Instructions to follow
Look through the records and copy each line that has "PBEsol" in it.

Task inputs
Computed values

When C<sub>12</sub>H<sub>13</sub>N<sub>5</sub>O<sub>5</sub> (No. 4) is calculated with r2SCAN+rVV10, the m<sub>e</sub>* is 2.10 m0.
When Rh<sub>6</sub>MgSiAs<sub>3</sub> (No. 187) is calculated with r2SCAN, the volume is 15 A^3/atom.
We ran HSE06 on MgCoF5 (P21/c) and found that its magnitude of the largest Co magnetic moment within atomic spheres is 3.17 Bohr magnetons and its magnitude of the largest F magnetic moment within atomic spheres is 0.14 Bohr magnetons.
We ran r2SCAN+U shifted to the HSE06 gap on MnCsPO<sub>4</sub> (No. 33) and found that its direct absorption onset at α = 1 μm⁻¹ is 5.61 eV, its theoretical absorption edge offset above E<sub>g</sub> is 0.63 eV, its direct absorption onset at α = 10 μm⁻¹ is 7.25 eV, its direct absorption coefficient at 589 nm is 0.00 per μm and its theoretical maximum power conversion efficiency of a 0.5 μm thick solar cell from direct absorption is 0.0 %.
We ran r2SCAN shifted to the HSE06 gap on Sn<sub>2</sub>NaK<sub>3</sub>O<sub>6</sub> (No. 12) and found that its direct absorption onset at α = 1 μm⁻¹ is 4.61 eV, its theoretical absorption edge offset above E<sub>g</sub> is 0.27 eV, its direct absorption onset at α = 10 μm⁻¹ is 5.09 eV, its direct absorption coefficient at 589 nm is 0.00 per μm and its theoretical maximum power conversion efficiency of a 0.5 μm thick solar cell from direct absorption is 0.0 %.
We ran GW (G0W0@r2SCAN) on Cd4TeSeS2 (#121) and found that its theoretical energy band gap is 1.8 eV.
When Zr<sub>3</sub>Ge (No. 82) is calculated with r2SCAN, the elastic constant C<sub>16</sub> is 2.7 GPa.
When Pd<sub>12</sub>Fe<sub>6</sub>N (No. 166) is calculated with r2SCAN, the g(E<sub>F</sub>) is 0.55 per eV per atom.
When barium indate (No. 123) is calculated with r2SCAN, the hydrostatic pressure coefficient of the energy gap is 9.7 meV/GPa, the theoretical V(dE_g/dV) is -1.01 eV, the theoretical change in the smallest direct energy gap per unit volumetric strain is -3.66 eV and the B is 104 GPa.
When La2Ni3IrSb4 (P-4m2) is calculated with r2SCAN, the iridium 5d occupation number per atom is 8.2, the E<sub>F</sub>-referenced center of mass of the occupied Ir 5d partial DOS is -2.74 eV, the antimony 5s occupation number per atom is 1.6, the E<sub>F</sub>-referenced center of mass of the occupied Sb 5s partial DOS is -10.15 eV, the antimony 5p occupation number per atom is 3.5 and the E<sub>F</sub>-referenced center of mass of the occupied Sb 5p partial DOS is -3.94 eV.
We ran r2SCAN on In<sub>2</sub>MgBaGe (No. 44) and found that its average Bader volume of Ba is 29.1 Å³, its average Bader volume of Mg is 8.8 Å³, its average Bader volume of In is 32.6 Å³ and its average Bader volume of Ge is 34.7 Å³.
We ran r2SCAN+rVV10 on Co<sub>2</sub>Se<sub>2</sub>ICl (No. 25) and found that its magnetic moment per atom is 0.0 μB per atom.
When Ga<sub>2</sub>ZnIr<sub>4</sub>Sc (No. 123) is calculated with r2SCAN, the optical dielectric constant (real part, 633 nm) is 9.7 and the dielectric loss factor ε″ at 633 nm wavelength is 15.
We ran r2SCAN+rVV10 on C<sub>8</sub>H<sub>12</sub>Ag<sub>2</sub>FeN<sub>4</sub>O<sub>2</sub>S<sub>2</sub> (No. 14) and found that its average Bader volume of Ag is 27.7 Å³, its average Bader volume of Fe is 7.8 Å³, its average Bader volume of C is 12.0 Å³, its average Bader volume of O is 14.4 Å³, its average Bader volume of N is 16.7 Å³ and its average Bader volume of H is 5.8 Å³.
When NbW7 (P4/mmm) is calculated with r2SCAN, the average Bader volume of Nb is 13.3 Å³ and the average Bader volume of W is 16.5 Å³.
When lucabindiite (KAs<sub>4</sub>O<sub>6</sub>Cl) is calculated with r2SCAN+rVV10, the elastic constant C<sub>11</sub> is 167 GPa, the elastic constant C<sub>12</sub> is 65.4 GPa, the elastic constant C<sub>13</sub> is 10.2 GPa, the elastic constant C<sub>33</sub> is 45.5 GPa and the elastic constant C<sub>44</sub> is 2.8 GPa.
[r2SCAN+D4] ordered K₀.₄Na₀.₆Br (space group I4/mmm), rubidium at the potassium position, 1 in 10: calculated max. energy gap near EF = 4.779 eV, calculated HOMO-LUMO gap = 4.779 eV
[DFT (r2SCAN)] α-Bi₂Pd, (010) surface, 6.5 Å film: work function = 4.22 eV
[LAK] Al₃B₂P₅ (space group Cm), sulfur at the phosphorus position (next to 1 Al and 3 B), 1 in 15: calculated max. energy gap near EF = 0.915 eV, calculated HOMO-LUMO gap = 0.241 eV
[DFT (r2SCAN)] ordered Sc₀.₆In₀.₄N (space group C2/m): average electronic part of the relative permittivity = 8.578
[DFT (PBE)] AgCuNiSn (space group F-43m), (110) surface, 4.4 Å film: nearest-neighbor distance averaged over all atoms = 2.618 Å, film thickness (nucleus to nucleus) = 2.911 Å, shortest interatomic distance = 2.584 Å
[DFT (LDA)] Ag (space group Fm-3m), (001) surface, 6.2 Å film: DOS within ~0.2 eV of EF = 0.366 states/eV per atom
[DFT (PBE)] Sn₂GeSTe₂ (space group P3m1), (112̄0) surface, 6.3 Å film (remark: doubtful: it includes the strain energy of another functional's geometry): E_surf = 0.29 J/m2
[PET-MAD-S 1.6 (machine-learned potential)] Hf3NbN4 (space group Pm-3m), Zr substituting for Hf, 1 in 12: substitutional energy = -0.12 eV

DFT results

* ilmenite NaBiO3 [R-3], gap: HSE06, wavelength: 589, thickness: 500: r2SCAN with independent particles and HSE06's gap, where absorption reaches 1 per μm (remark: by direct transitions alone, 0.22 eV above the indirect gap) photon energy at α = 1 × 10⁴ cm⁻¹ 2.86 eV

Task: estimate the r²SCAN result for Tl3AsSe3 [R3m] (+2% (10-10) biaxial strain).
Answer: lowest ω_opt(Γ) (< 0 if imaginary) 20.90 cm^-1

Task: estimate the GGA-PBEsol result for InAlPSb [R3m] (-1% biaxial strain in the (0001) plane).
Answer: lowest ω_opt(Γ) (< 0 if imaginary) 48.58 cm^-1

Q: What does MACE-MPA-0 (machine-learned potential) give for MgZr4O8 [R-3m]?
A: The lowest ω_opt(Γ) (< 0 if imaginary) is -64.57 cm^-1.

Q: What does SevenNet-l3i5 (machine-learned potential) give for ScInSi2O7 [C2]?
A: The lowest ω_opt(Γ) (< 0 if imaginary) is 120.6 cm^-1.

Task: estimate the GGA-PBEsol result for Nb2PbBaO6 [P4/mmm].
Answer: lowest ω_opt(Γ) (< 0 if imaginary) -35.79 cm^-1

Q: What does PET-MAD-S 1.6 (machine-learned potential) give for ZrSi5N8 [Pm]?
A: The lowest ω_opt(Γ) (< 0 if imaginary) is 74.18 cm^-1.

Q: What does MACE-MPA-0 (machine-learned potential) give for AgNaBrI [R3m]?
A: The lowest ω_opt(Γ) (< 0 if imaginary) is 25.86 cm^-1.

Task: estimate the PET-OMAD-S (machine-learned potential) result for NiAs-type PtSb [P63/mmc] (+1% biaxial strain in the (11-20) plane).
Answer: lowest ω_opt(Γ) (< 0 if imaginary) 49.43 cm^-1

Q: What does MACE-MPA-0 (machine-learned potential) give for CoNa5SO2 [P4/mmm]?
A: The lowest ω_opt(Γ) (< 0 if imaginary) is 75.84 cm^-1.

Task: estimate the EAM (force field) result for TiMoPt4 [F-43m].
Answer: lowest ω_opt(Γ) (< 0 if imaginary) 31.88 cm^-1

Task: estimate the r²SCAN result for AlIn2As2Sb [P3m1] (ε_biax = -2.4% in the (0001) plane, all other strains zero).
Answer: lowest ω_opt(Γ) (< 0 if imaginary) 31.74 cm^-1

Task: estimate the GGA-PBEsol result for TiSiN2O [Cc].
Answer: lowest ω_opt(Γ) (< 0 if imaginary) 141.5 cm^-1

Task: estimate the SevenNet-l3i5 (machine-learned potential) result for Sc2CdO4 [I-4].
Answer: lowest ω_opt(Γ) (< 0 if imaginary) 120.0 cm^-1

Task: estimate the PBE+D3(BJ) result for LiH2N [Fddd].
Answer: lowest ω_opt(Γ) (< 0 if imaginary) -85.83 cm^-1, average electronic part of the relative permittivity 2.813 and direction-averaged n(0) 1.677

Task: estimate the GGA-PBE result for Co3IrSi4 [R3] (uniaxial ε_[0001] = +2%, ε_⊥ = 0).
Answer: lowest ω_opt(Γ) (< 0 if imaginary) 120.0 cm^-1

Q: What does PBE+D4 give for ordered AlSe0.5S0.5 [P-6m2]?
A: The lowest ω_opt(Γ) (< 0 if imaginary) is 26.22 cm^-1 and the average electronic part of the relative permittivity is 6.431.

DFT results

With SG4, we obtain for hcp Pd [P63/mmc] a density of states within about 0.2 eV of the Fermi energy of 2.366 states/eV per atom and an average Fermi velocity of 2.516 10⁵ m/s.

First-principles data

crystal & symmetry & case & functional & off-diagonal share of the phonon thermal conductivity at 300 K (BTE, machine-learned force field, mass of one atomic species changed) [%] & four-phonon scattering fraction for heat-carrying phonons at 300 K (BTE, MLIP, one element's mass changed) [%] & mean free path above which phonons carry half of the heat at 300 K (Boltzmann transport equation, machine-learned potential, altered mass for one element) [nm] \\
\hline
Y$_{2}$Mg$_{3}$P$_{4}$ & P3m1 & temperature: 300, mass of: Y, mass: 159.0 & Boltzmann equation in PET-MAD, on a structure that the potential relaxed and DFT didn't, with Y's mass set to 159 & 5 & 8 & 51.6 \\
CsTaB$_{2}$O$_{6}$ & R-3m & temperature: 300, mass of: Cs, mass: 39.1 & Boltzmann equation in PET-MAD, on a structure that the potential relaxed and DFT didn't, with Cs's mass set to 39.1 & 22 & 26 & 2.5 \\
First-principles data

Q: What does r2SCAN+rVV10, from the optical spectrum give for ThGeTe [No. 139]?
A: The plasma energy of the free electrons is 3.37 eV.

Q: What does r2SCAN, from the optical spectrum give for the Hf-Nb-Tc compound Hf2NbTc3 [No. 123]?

Final answer
Task: estimate the GGA-PBEsol result for InAlPSb [R3m] (-1% biaxial strain in the (0001) plane).
Task: estimate the GGA-PBEsol result for Nb2PbBaO6 [P4/mmm].
Task: estimate the GGA-PBEsol result for TiSiN2O [Cc].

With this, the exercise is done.